## PROBLEM REQUIREMENTS
The records below must be transcribed precisely and in full.

»»

Output of a DFT surrogate for possibly hypothetical materials (not simulated directly):

Compound	Space group	Theory	Predicted band gap [eV]
CaRhIr2B2	Cmmm	ML-DFT-HSE06	0.00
Estimates, from a fitted model

Columns: ML-estimated a lattice parameter [Å]; ML-estimated volume per atom [Å³]; ML-estimated thermal conductivity λ [W m⁻¹ K⁻¹]
SrYGeH [P3m1] 4.421, 22.1, 2.5
NiC12 [P6/mmm] 5.755, 8.82, 66
Ti0.72Fe0.28B2 [P6/mmm] 3.979, 8.25, 52
Sr2Mn2Sb2O [P63/mmc] 4.485, 24.9, 2.1
CoBr6C4N3F [R-3c] 10.86, 23.1, 1.5
Co3Ge0.4Sn1.6SeS [R-3m] 5.426, 15.84, 1.8
Zn0.97Ca0.03O [P63mc] 3.316, 12.19, 17
TmSb0.99Si0.01 [Fm-3m] 6.274, 28.4, 16
V0.31Ta0.69B2 [P6/mmm] 3.145, 8.55, 59
Ba3Ta2Cd0.96Ni0.04O9 [P-3m1] 5.846, 14.33, 2.2
MnFeGeRh [F-43m] 5.857, 12.93, 5.9
Tb3MnBi5 [P63/mcm] 8.91, 27.3, 6.0
LuTc [Pm-3m] 3.191, 19.66, 36
SrAs2F12 [P-4m2] 6.81, 14.54, 1.5
TaNb2Ge [Pm-3n] 4.841, 17.15, 13
B2ZnS4 [P63mc] 6.80, 16.00, 7.0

Within ML-r2SCAN+U and HSE06, CoFe2Sb2(PO4)6 (R-3) is found to have a static permittivity of 7.8.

««

## WORKED SOLUTION
Output of a DFT surrogate for possibly hypothetical materials (not simulated directly):

Compound	Space group	Theory	Predicted band gap [eV]
CaRhIr2B2	Cmmm	ML-DFT-HSE06	0.00
Estimates, from a fitted model

Columns: ML-estimated a lattice parameter [Å]; ML-estimated volume per atom [Å³]; ML-estimated thermal conductivity λ [W m⁻¹ K⁻¹]
SrYGeH [P3m1] 4.421, 22.1, 2.5
NiC12 [P6/mmm] 5.755, 8.82, 66
Ti0.72Fe0.28B2 [P6/mmm] 3.979, 8.25, 52
Sr2Mn2Sb2O [P63/mmc] 4.485, 24.9, 2.1
CoBr6C4N3F [R-3c] 10.86, 23.1, 1.5
Co3Ge0.4Sn1.6SeS [R-3m] 5.426, 15.84, 1.8
Zn0.97Ca0.03O [P63mc] 3.316, 12.19, 17
TmSb0.99Si0.01 [Fm-3m] 6.274, 28.4, 16
V0.31Ta0.69B2 [P6/mmm] 3.145, 8.55, 59
Ba3Ta2Cd0.96Ni0.04O9 [P-3m1] 5.846, 14.33, 2.2
MnFeGeRh [F-43m] 5.857, 12.93, 5.9
Tb3MnBi5 [P63/mcm] 8.91, 27.3, 6.0
LuTc [Pm-3m] 3.191, 19.66, 36
SrAs2F12 [P-4m2] 6.81, 14.54, 1.5
TaNb2Ge [Pm-3n] 4.841, 17.15, 13
B2ZnS4 [P63mc] 6.80, 16.00, 7.0

Within ML-r2SCAN+U and HSE06, CoFe2Sb2(PO4)6 (R-3) is found to have a static permittivity of 7.8.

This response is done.